→ **TASK PROMPT**: Extract precisely the lines of the entries below, from the first line through the line containing "F 3.016 6.485 17.367".

→ **SUPPLIED ENTRIES**:
===

Relaxed surfaces of GeF2 (P212121)

Miller indices refer to the conventional cell with roughly a = 4.7 Å, b = 5.2 Å, c = 8.3 Å. A slab's termination, or an adsorbate's site, needn't be the most stable one. Unless it was free, the lattice is the bulk crystal's, which may come from another functional.

A (100) slab (24 F and 12 Ge atoms), relaxed in r2SCAN+D4:
36
Lattice="5.1518 0 0 0 8.0978 0 0 0 27.3368" pbc="T T F"
Ge 2.488 2.835 7.009
F 3.761 1.663 7.702
F 0.465 7.835 7.978
F 3.022 4.155 8.118
F 1.199 2.293 8.344
Ge 5.134 0.944 9.17
Ge 5.118 5.156 9.153
F 3.882 6.402 9.891
F 2.125 0.302 10.19
F 4.692 3.939 10.446
F 1.309 5.897 10.537
Ge 2.596 3.037 11.449
Ge 2.549 7.076 11.367
F 3.798 1.796 12.239
F 0.427 7.905 12.39
F 3.001 4.282 12.723
F 1.219 2.305 12.839
Ge 0.021 1.072 13.643
Ge 5.131 5.121 13.694
F 3.933 6.354 14.497
F 2.151 0.233 14.614
F 4.724 3.857 14.947
F 1.354 5.845 15.098
Ge 2.555 7.086 15.887
Ge 2.603 3.027 15.97
F 3.843 1.848 16.799
F 0.459 7.988 16.89
F 3.026 4.351 17.147
F 1.269 2.353 17.446
Ge 0.034 1.107 18.184
Ge 0.017 4.993 18.167
F 3.953 6.342 18.993
F 2.129 0.106 19.219
F 4.687 3.786 19.359
F 1.391 5.712 19.635
Ge 2.664 6.884 20.328

A (101) slab (24 F and 12 Ge atoms), relaxed in r2SCAN+D4:
36
Lattice="5.1518 0 0 0 9.2637 0 0 0 24.6254" pbc="T T F"
Ge 5.149 4.019 7.003
F 0.44 6.842 7.259
F 4.674 2.332 7.448
Ge 2.554 0.894 7.868
F 3.83 8.771 7.916
F 3.889 4.708 8.232
F 1.312 3.965 8.458
F 1.248 8.921 8.748
Ge 5.12 7.457 8.853
F 2.173 6.273 9.494
F 2.987 1.425 9.556
Ge 2.556 4.552 9.85
Ge 0.004 1.699 10.885
F 0.428 4.775 11.091
F 4.763 0.002 11.402
Ge 2.606 8.045 11.815
F 3.774 6.543 11.962
F 3.943 2.391 12.183
F 1.368 1.672 12.442
F 1.198 6.784 12.664
Ge 0.03 5.282 12.81
F 2.187 4.061 13.223
F 3.004 8.552 13.535
Ge 2.58 2.364 13.741
Ge 5.132 8.775 14.775
F 0.411 2.639 15.069
F 4.749 7.054 15.131
Ge 2.544 5.87 15.772
F 3.824 4.406 15.877
F 3.888 0.098 16.167
F 1.313 8.619 16.393
F 1.254 4.556 16.71
Ge 5.13 3.169 16.757
F 2.098 1.732 17.177
F 3.016 6.485 17.367
Ge 2.573 0.044 17.623

A (010) slab (24 F and 12 Ge atoms), relaxed in r2SCAN+D4:
36
Lattice="4.499 0 0 0 8.0978 0 0 0 29.3503" pbc="T T F"
Ge 3.259 4.857 7.191
F 0.131 3.626 7.482
F 4.181 6.124 8.102
F 1.82 1.716 8.392
F 2.434 4.279 8.856
Ge 1 2.947 9.354
Ge 1.211 7.234 9.678
F 4.337 0.283 9.994
F 0.4 5.924 10.811
F 2.631 2.391 10.967
F 2.014 7.978 11.525
Ge 3.321 1.131 12.098
Ge 3.46 5.12 12.082
F 0.198 3.869 12.541
F 4.165 6.345 13.356
F 1.873 1.741 13.457
F 2.437 4.241 14.183
Ge 1.161 3.038 14.662
Ge 1.088 7.087 14.688
F 4.312 0.192 15.167
F 0.376 5.789 15.893
F 2.583 2.297 15.995
F 2.052 7.918 16.809
Ge 3.289 1.071 17.268
Ge 3.427 5.18 17.252
F 0.235 3.929 17.826
F 4.118 6.44 18.384
F 1.849 1.875 18.539
F 2.411 4.332 19.356
Ge 1.038 3.185 19.672
Ge 1.25 6.996 19.996
F 4.314 0.23 20.494
F 0.429 5.765 20.958
F 2.567 2.075 21.248
F 2.119 7.675 21.869
Ge 3.49 0.808 22.159

A (011) slab (24 F and 12 Ge atoms), relaxed in r2SCAN+D4:
36
Lattice="4.499 0 0 0 9.5977 0 0 0 25.8903" pbc="T T F"
Ge 3.21 8.34 7.286
F 4.136 0.301 7.407
F 2.607 5.322 7.468
F 4.263 3.183 7.879
Ge 1.219 2.066 8.165
F 0.038 7.457 8.206
Ge 3.432 4.864 8.96
F 2.394 8.758 9.088
F 2.013 3.543 9.323
F 0.467 1.478 9.787
F 1.826 6.338 10.013
Ge 1.086 7.969 10.286
Ge 3.492 1.586 11.344
F 4.197 3.301 11.655
F 2.605 8.206 11.78
F 4.354 5.957 12.15
F 0.279 0.819 12.396
Ge 1.122 4.671 12.427
F 2.528 2.027 13.494
Ge 3.371 7.773 13.463
F 2.105 6.487 13.74
F 0.356 4.238 14.11
F 1.948 9.143 14.236
Ge 1.243 1.261 14.546
Ge 3.336 4.475 15.604
F 4.075 6.106 15.877
F 2.717 1.368 16.104
F 4.262 8.901 16.567
F 0.144 3.686 16.803
Ge 1.182 7.58 16.93
Ge 3.469 0.78 17.725
F 2.288 4.987 17.684
F 2.014 9.261 18.012
F 0.358 7.122 18.422
F 1.887 2.545 18.483
Ge 0.96 4.104 18.604

A (001) slab (16 F and 8 Ge atoms), relaxed in r2SCAN+D4:
24
Lattice="4.499 0 0 0 5.1518 0 0 0 30.5027" pbc="T T F"
Ge 0.141 0.218 7.828
F 2.915 0.703 7.929
F 4.325 3.734 8.888
F 0.428 1.164 9.441
Ge 3.519 2.553 10.228
F 2.663 4.678 11.042
F 0.359 2.957 11.394
Ge 1.339 5.119 12.214
F 2.695 1.375 12.963
F 2.084 3.945 13.518
Ge 3.489 2.569 14.218
F 4.486 0.435 15.034
F 2.236 2.141 15.469
Ge 1.239 0.007 16.285
F 4.334 3.782 16.985
F 0.446 1.201 17.54
Ge 3.589 2.609 18.289
F 2.609 4.771 19.109
F 0.414 3.05 19.461
Ge 1.27 0.023 20.274
F 2.678 1.412 21.062
F 2.075 3.994 21.615
F 0.665 1.872 22.574
Ge 2.39 2.358 22.675

A (110) slab (32 F and 16 Ge atoms), relaxed in r2SCAN+D4:
48
Lattice="6.8397 0 0 0 8.0978 0 0 0 27.4966" pbc="T T F"
F 1.287 1.686 6.766
Ge 3.055 2.605 7.037
Ge 6.456 0.815 7.151
F 5.762 2.407 7.554
F 3.417 1.201 8.221
F 2.455 3.604 8.403
F 0.231 0.547 8.97
F 6.298 6.07 9.061
F 1.991 6.577 9.827
F 4.611 7.899 10.043
Ge 3.347 1.128 10.349
Ge 6.717 7.218 10.342
F 4.651 2.43 10.414
Ge 6.731 3.423 10.362
Ge 3.227 5.304 10.366
F 1.868 4.267 11.105
F 6.049 4.571 11.603
F 0.236 2.118 11.751
F 3.25 6.242 12.213
F 4.12 0.626 12.616
F 1.391 0.158 13.087
F 5.555 6.705 13.521
Ge 0.216 1.428 13.658
Ge 3.605 7.361 13.723
Ge 3.598 3.312 13.774
Ge 0.147 5.476 13.839
F 1.648 2.656 13.976
F 5.811 4.207 14.409
F 3.082 4.675 14.881
F 3.953 2.193 15.284
F 0.127 6.167 15.746
F 1.153 0.522 15.894
F 5.334 0.218 16.392
Ge 3.975 1.255 17.131
Ge 3.855 5.177 17.147
F 2.552 6.479 17.082
Ge 0.471 7.472 17.135
Ge 0.485 3.169 17.155
F 2.591 3.85 17.453
F 5.212 2.528 17.669
F 0.905 2.021 18.435
F 0.132 4.596 18.526
F 4.747 7.653 19.094
F 3.786 5.25 19.276
F 1.441 6.456 19.943
Ge 0.747 4.864 20.346
Ge 4.147 6.654 20.46
F 5.915 5.735 20.731

A (013) slab (40 F and 20 Ge atoms), relaxed in r2SCAN+D4:
60
Lattice="4.499 0 0 0 17.4483 0 0 0 29.4145" pbc="T T F"
Ge 4.44 13.032 7.628
F 2.686 12.946 8.041
F 0.16 11.246 8.198
Ge 3.568 9.574 8.96
F 0.285 13.66 9.433
Ge 4.34 0.716 9.905
F 0.569 9.402 9.948
F 0.015 16.229 10.13
F 2.572 0.581 10.2
F 2.922 10.855 10.271
F 2.929 7.911 10.448
Ge 3.547 14.618 10.716
Ge 1.441 11.183 11.518
F 4.351 5.918 11.683
F 0.126 0.927 11.776
F 0.347 14.39 11.976
Ge 3.633 7.864 12.144
F 1.973 9.715 12.432
F 2.666 16.132 12.523
Ge 1.102 4.878 12.617
F 2.839 12.202 12.559
F 4.086 3.389 12.662
F 2.175 6.949 12.83
Ge 3.309 1.732 13.17
Ge 1.281 15.887 13.658
F 0.368 5.435 14.234
F 2.017 14.223 14.201
F 4.408 10.423 14.304
Ge 3.473 12.711 14.345
F 0.113 1.45 14.406
F 2.362 3.247 15.009
Ge 1.224 9.434 15.07
F 2.158 11.722 15.111
F 4.266 7.923 15.214
F 2.617 16.71 15.18
Ge 3.531 6.258 15.756
Ge 1.06 2.965 16.244
F 4.425 15.196 16.585
F 1.836 1.308 16.753
Ge 3.351 17.267 16.798
F 0.416 6.013 16.891
F 0.589 9.943 16.856
F 4.222 12.43 16.982
Ge 1.384 14.281 17.27
F 2.596 7.755 17.439
F 2.376 3.77 17.638
F 2.101 16.227 17.732
Ge 3.691 10.962 17.897
Ge 1.298 7.527 18.698
F 0.679 14.234 18.967
F 0.673 11.29 19.144
F 0.323 4.116 19.215
F 2.264 5.916 19.284
Ge 2.09 3.981 19.509
F 2.819 12.744 19.466
F 2.535 8.485 19.981
Ge 1.319 12.571 20.454
F 2.41 10.899 21.217
F 0.437 9.199 21.374
Ge 2.19 9.113 21.787

A (012) slab (32 F and 16 Ge atoms), relaxed in r2SCAN+D4 with the first 16 atoms held:
48
Lattice="4.499 0 0 0 13.1049 0 0 0 28.0296" pbc="T T F"
F 0.159 7.827 12.045
F 2.535 5.6 12.265
F 0.285 11.674 12.581
F 2.409 9.447 12.801
F 4.34 3.551 13.317
F 4.214 0.93 13.745
Ge 1.095 2.45 14.047
Ge 3.344 5.77 13.983
Ge 1.155 8.998 14.043
Ge 3.404 12.326 13.986
F 1.964 7.289 14.285
F 2.09 4.669 14.713
F 0.159 11.877 15.229
F 2.535 9.651 15.449
F 0.285 2.619 15.764
F 2.409 0.393 15.984
Ge 4.317 7.493 7.475
F 4.461 5.556 7.623
F 2.552 7.327 7.798
Ge 3.326 3.954 8.065
F 0.255 3.468 9.063
F 2.671 1.672 9.174
F 0.154 7.62 9.335
F 2.644 4.929 9.608
F 4.204 12.629 10.148
F 4.077 9.95 10.562
Ge 3.422 1.464 10.796
Ge 3.338 8.256 10.849
Ge 1.05 11.557 10.835
Ge 1.181 4.821 10.943
F 1.987 0.396 11.417
F 1.843 3.2 11.396
F 4.093 5.02 16.634
F 4.237 7.824 16.613
Ge 3.431 3.398 17.087
Ge 1.172 6.756 17.233
Ge 3.299 9.768 17.194
Ge 1.089 13.068 17.181
F 1.828 11.375 17.468
F 1.955 8.695 17.881
F 0.395 3.291 18.422
F 2.403 0.599 18.695
F 0.421 6.548 18.855
F 2.505 4.751 18.967
Ge 1.077 4.266 19.965
F 0.303 0.893 20.232
F 2.212 2.664 20.406
Ge 2.068 0.727 20.555

A (021) slab (40 F and 20 Ge atoms), relaxed in r2SCAN+D4 with the first 24 atoms held:
60
Lattice="4.499 0 0 0 16.9953 0 0 0 27.396" pbc="T T F"
Ge 1.095 9.84 11.269
F 4.34 11.161 11.284
F 2.535 13.446 11.566
F 1.964 4.431 11.731
F 2.409 7.049 11.716
Ge 3.404 16.481 11.859
Ge 1.155 5.98 12.491
F 4.214 1.035 12.62
F 0.159 15.412 12.635
F 0.285 9.015 12.785
F 2.09 11.301 13.067
Ge 3.344 12.621 13.082
Ge 1.095 2.123 13.724
F 4.34 3.444 13.739
F 2.535 5.73 14.021
F 1.964 13.709 14.185
F 2.409 16.328 14.171
Ge 3.404 8.765 14.314
Ge 1.155 15.258 14.946
F 0.159 7.695 15.09
F 4.214 10.314 15.075
F 0.285 1.298 15.24
F 2.09 3.584 15.521
Ge 3.344 4.905 15.537
Ge 3.183 14.627 7.289
F 4.061 16.169 7.726
F 0.085 13.604 7.89
F 4.162 1.864 8.777
Ge 1.077 0.701 8.853
F 2.666 4.263 9.088
F 2.405 14.61 9.08
F 1.806 12 9.379
Ge 3.184 7.09 9.716
Ge 1.021 13.464 9.996
F 4.136 8.627 10.182
F 1.9 1.994 10.298
F 0.083 6.099 10.274
F 0.307 16.806 10.34
Ge 3.36 3.267 10.387
Ge 1.104 11.375 16.329
F 4.16 12.741 16.421
F 2.585 14.949 16.441
F 2.433 8.642 16.545
F 1.951 6.051 16.605
Ge 3.306 1.164 16.704
Ge 1.134 7.638 17.3
F 4.069 2.659 17.441
F 0.064 0.075 17.683
F 0.41 10.489 17.696
Ge 3.411 13.96 17.854
F 1.963 12.87 17.961
Ge 1.145 3.741 18.788
F 4.207 5.252 18.765
F 2.114 1.246 18.901
F 2.521 7.298 18.976
F 1.902 15.66 19.061
Ge 0.862 0.051 19.551
F 0.241 3.046 20.128
Ge 3.459 6.273 20.209
F 2.039 5.091 20.31

A (112) slab (40 F and 20 Ge atoms), relaxed in r2SCAN+D4 with the first 22 atoms held:
60
Lattice="6.8397 0 0 -0.9212 10.5597 0 0 0 26.8622" pbc="T T F"
F 6.03 5.955 11.293
F 1.687 8.457 11.565
F 1.635 2.978 11.803
F 1.172 0.094 11.988
Ge -0.261 8.911 12.116
F 4.3 9.99 12.147
Ge 3.583 3.6 12.153
F 3.951 1.749 12.424
F 3.252 6.677 12.845
F 5.862 3.821 13.21
Ge 0.16 5.214 13.499
Ge 3.162 10.52 13.467
F 3.071 3.78 13.892
F 5.567 6.282 14.164
F 5.516 0.803 14.402
F 4.131 8.479 14.586
Ge 3.619 6.736 14.715
F 1.34 7.815 14.746
Ge 0.624 1.425 14.752
F 0.07 10.134 15.023
F 0.292 4.502 15.444
F 2.903 1.646 15.808
Ge 2.956 8.08 7.047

===

→ **TASK RESULT**:
Relaxed surfaces of GeF2 (P212121)

Miller indices refer to the conventional cell with roughly a = 4.7 Å, b = 5.2 Å, c = 8.3 Å. A slab's termination, or an adsorbate's site, needn't be the most stable one. Unless it was free, the lattice is the bulk crystal's, which may come from another functional.

A (100) slab (24 F and 12 Ge atoms), relaxed in r2SCAN+D4:
36
Lattice="5.1518 0 0 0 8.0978 0 0 0 27.3368" pbc="T T F"
Ge 2.488 2.835 7.009
F 3.761 1.663 7.702
F 0.465 7.835 7.978
F 3.022 4.155 8.118
F 1.199 2.293 8.344
Ge 5.134 0.944 9.17
Ge 5.118 5.156 9.153
F 3.882 6.402 9.891
F 2.125 0.302 10.19
F 4.692 3.939 10.446
F 1.309 5.897 10.537
Ge 2.596 3.037 11.449
Ge 2.549 7.076 11.367
F 3.798 1.796 12.239
F 0.427 7.905 12.39
F 3.001 4.282 12.723
F 1.219 2.305 12.839
Ge 0.021 1.072 13.643
Ge 5.131 5.121 13.694
F 3.933 6.354 14.497
F 2.151 0.233 14.614
F 4.724 3.857 14.947
F 1.354 5.845 15.098
Ge 2.555 7.086 15.887
Ge 2.603 3.027 15.97
F 3.843 1.848 16.799
F 0.459 7.988 16.89
F 3.026 4.351 17.147
F 1.269 2.353 17.446
Ge 0.034 1.107 18.184
Ge 0.017 4.993 18.167
F 3.953 6.342 18.993
F 2.129 0.106 19.219
F 4.687 3.786 19.359
F 1.391 5.712 19.635
Ge 2.664 6.884 20.328

A (101) slab (24 F and 12 Ge atoms), relaxed in r2SCAN+D4:
36
Lattice="5.1518 0 0 0 9.2637 0 0 0 24.6254" pbc="T T F"
Ge 5.149 4.019 7.003
F 0.44 6.842 7.259
F 4.674 2.332 7.448
Ge 2.554 0.894 7.868
F 3.83 8.771 7.916
F 3.889 4.708 8.232
F 1.312 3.965 8.458
F 1.248 8.921 8.748
Ge 5.12 7.457 8.853
F 2.173 6.273 9.494
F 2.987 1.425 9.556
Ge 2.556 4.552 9.85
Ge 0.004 1.699 10.885
F 0.428 4.775 11.091
F 4.763 0.002 11.402
Ge 2.606 8.045 11.815
F 3.774 6.543 11.962
F 3.943 2.391 12.183
F 1.368 1.672 12.442
F 1.198 6.784 12.664
Ge 0.03 5.282 12.81
F 2.187 4.061 13.223
F 3.004 8.552 13.535
Ge 2.58 2.364 13.741
Ge 5.132 8.775 14.775
F 0.411 2.639 15.069
F 4.749 7.054 15.131
Ge 2.544 5.87 15.772
F 3.824 4.406 15.877
F 3.888 0.098 16.167
F 1.313 8.619 16.393
F 1.254 4.556 16.71
Ge 5.13 3.169 16.757
F 2.098 1.732 17.177
F 3.016 6.485 17.367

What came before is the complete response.